| YOUR OBJECTIVE |
Output the lines below exactly, please, from the first line until the line with "PrThAsTe (P4/mmm), relaxed", counting both.

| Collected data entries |
┄┄┄┄┄┄┄┄┄┄┄┄┄┄┄┄┄┄┄┄

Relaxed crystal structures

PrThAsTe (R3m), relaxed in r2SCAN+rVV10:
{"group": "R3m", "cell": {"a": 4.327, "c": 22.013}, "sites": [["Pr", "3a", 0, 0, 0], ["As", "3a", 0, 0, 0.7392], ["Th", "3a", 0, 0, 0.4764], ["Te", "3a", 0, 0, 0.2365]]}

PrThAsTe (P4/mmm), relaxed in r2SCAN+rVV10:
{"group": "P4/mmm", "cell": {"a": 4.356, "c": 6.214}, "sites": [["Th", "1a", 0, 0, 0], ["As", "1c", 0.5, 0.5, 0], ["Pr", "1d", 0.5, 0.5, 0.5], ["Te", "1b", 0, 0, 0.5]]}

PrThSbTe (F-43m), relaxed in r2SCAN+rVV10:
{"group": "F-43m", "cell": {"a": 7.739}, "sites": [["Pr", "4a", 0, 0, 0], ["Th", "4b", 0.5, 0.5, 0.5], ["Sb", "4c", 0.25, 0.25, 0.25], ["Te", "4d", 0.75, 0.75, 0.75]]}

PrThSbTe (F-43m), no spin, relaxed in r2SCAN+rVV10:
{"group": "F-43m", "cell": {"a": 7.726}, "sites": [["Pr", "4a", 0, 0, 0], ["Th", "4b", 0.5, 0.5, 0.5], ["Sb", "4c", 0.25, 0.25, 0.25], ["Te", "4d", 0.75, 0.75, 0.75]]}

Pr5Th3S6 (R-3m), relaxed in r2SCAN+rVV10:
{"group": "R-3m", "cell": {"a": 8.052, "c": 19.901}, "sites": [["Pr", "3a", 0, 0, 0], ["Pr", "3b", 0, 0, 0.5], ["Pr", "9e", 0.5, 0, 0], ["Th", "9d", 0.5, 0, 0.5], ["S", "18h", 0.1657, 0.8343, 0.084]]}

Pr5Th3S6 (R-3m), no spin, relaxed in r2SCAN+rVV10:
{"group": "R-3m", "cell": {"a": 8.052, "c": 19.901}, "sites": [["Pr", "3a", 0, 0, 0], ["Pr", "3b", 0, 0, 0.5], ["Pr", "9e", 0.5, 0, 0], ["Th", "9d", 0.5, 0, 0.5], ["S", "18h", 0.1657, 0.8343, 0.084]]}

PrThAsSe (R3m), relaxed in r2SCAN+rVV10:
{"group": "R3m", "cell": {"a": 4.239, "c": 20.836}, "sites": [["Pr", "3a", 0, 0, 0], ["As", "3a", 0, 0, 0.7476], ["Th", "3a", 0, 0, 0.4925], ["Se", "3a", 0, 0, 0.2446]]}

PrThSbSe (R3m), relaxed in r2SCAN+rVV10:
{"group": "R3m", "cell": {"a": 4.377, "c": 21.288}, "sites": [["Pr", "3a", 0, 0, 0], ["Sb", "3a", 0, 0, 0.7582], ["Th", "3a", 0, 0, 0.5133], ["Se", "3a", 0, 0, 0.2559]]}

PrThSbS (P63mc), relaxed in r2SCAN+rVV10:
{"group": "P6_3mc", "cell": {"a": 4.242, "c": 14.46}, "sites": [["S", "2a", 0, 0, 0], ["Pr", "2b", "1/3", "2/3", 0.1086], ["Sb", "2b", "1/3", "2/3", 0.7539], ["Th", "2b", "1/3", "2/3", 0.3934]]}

┄┄┄┄┄┄┄┄┄┄┄┄┄┄┄┄┄┄┄┄

| OUTPUT OF THE TASK |
Relaxed crystal structures

PrThAsTe (R3m), relaxed in r2SCAN+rVV10:
{"group": "R3m", "cell": {"a": 4.327, "c": 22.013}, "sites": [["Pr", "3a", 0, 0, 0], ["As", "3a", 0, 0, 0.7392], ["Th", "3a", 0, 0, 0.4764], ["Te", "3a", 0, 0, 0.2365]]}

PrThAsTe (P4/mmm), relaxed in r2SCAN+rVV10:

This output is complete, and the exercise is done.